* **Your task**: Copy each line of the data that has "they" in it.

* **Provided material**:
********
# Simulated properties of Rb3Li2Tl2Ag2Sb9O27, polymorph F1 (part 3 of 4)

The nominal charges in Rb3Li2Tl2Ag2Sb9O27 are Rb +1, Li +1, Tl +1, Ag +1, Sb +5 and O -2. A structure search gave the polymorphs and their orderings their names. “The learned potential” is the interatomic potential of that search. PET-MAD and PET-OMat are open learned potentials, and are named wherever they're used. Our DFT code, like VASP, is a plane-wave DFT code. These logs supplement a report on the compound, whose other calculations supply the inputs that aren't derived here.

F1-1, one ordering of polymorph F1, as relaxed in r²SCAN+rVV10 with no U, in fractional coordinates:
P1; a 8.043, b 8.228, c 10.565, α 72.9, β 85.2, γ 73.6
Rb 0.494 0.606 0.494
Rb 0.296 0.203 0.713
Rb 0.749 0.471 0.236
Li 0.689 0.994 0.562
Li 0.333 0.175 0.393
Tl 0.013 0.343 0.969
Tl 0.767 0.953 0.252
Ag 0.979 0.844 0.039
Ag 0.191 0.750 0.821
Sb 0.451 0.875 0.034
Sb 0.686 0.751 0.823
Sb 0.917 0.630 0.604
Sb 0.123 0.531 0.374
Sb 0.343 0.430 0.144
Sb 0.574 0.311 0.930
Sb 0.805 0.191 0.716
Sb 0.017 0.080 0.487
Sb 0.220 0.982 0.251
O 0.196 0.987 0.062
O 0.468 0.863 0.225
O 0.465 0.117 0.959
O 0.432 0.848 0.853
O 0.708 0.777 0.004
O 0.689 0.000 0.735
O 0.665 0.740 0.637
O 0.943 0.663 0.782
O 0.910 0.884 0.512
O 0.873 0.611 0.424
O 0.163 0.550 0.554
O 0.131 0.775 0.298
O 0.092 0.540 0.182
O 0.371 0.411 0.340
O 0.420 0.639 0.107
O 0.329 0.459 0.950
O 0.586 0.285 0.123
O 0.685 0.505 0.906
O 0.572 0.350 0.736
O 0.815 0.146 0.913
O 0.920 0.382 0.696
O 0.778 0.224 0.519
O 0.038 0.033 0.684
O 0.117 0.282 0.456
O 0.984 0.124 0.291
O 0.258 0.953 0.447
O 0.292 0.200 0.214
Rb has 8 or 9 O at 2.76–3.36 Å (uncounted ones from 3.43); Li has 4 O at 1.85–2.12 Å; Tl has 6 O at 2.64–2.94 Å; Ag has 4 O at 2.37–2.49 Å; Sb has 6 O at 1.92–2.05 Å.
By those neighbours, the Rb polyhedra share edges and faces with one another and form isolated groups; no two Li share an anion; no two Tl share an anion; no two Ag share an anion; the Sb polyhedra share corners and edges with one another and form sheets. All the bonds between cations and anions together form a three-dimensional network.

A calculation below may use another cell or other axes, or relax the structure again.

## Molecular dynamics of Rb3Li2Tl2Ag2Sb9O27, polymorph F1

Classical molecular dynamics in a learned interatomic potential, by velocity Verlet with stochastic rescaling of the velocities and of the cell, which sample the constant-temperature, constant-pressure ensemble. It asks whether the structure survives heat, where it melts, and how its atoms move. The nuclei are classical, which overstates the heat capacity and the expansion of light or stiffly bound atoms near room temperature, and understates their motion. The potential has no explicit electrons. The runs last tens of picoseconds in small boxes, so surviving them shows that nothing happens quickly, and says nothing of slow decomposition.

Polymorph F1 has several orderings. Those run were F1-1 (78%) and F1-12 (22%), with the shares that they stand for at 300 K, by which the averages are weighted. No run is long enough for the orderings to come to equilibrium, so each keeps the one that it began with unless atoms are seen to move.

### Ordering F1-1

#### The box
********
* **Response**:
The nominal charges in Rb3Li2Tl2Ag2Sb9O27 are Rb +1, Li +1, Tl +1, Ag +1, Sb +5 and O -2. A structure search gave the polymorphs and their orderings their names. “The learned potential” is the interatomic potential of that search. PET-MAD and PET-OMat are open learned potentials, and are named wherever they're used. Our DFT code, like VASP, is a plane-wave DFT code. These logs supplement a report on the compound, whose other calculations supply the inputs that aren't derived here.
Polymorph F1 has several orderings. Those run were F1-1 (78%) and F1-12 (22%), with the shares that they stand for at 300 K, by which the averages are weighted. No run is long enough for the orderings to come to equilibrium, so each keeps the one that it began with unless atoms are seen to move.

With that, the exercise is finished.